• **TASK DETAILS**: Pick out all lines with the word "sulfide" from the records that follow.
RECORDS FOR PROCESSING START
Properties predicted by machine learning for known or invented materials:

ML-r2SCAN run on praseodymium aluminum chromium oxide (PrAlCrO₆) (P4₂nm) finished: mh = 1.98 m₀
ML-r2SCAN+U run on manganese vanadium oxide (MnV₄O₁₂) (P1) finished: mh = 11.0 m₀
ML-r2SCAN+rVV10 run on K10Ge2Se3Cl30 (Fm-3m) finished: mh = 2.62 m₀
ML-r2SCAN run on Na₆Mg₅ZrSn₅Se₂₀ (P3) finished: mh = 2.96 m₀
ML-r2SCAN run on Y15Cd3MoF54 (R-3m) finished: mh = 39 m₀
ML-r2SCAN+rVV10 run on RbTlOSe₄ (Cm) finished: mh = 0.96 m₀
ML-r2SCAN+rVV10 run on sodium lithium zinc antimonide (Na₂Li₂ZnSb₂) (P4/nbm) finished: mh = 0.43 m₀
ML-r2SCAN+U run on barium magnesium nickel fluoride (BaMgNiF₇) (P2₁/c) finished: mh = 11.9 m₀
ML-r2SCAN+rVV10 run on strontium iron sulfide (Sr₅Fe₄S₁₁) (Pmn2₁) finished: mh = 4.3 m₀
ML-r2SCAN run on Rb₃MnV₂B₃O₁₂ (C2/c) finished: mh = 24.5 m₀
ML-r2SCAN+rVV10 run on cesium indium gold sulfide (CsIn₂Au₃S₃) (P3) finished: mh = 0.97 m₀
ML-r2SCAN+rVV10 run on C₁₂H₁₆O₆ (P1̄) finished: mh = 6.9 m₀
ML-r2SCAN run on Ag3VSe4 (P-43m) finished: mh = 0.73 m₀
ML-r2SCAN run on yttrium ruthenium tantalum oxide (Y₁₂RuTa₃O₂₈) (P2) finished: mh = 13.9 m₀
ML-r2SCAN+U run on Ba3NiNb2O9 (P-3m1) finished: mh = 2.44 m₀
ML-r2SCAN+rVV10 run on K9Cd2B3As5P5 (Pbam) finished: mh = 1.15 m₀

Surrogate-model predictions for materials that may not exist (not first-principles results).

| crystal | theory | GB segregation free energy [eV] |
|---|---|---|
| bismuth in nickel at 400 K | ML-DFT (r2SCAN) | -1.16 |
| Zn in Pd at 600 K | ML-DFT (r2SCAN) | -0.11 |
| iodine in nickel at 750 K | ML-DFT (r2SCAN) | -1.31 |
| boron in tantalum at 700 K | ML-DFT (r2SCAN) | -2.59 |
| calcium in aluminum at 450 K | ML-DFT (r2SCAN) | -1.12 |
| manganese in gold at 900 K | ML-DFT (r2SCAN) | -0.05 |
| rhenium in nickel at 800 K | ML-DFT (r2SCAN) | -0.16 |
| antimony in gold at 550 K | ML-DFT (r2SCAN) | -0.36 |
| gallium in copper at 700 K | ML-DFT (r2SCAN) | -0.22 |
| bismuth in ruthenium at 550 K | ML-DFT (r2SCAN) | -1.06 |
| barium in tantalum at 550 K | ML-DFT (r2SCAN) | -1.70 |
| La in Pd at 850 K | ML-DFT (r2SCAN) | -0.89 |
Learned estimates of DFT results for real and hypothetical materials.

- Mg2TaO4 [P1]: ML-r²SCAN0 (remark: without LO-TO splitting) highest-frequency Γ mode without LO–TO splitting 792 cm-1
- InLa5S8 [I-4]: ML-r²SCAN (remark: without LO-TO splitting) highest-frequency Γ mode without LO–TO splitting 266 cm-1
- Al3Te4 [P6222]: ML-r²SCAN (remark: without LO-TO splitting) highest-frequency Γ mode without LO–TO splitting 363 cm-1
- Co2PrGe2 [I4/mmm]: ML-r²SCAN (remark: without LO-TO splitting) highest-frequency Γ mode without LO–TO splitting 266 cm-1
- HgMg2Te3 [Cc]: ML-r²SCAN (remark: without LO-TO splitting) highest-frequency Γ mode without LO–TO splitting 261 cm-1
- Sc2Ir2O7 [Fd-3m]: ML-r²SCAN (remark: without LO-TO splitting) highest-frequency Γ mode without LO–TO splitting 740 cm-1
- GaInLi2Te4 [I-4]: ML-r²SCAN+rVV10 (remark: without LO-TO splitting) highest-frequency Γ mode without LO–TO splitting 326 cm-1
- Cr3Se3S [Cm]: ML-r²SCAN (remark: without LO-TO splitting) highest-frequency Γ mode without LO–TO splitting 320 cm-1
RECORDS FOR PROCESSING END
• **RESPONSE BOX**:
ML-r2SCAN+rVV10 run on strontium iron sulfide (Sr₅Fe₄S₁₁) (Pmn2₁) finished: mh = 4.3 m₀
ML-r2SCAN+rVV10 run on cesium indium gold sulfide (CsIn₂Au₃S₃) (P3) finished: mh = 0.97 m₀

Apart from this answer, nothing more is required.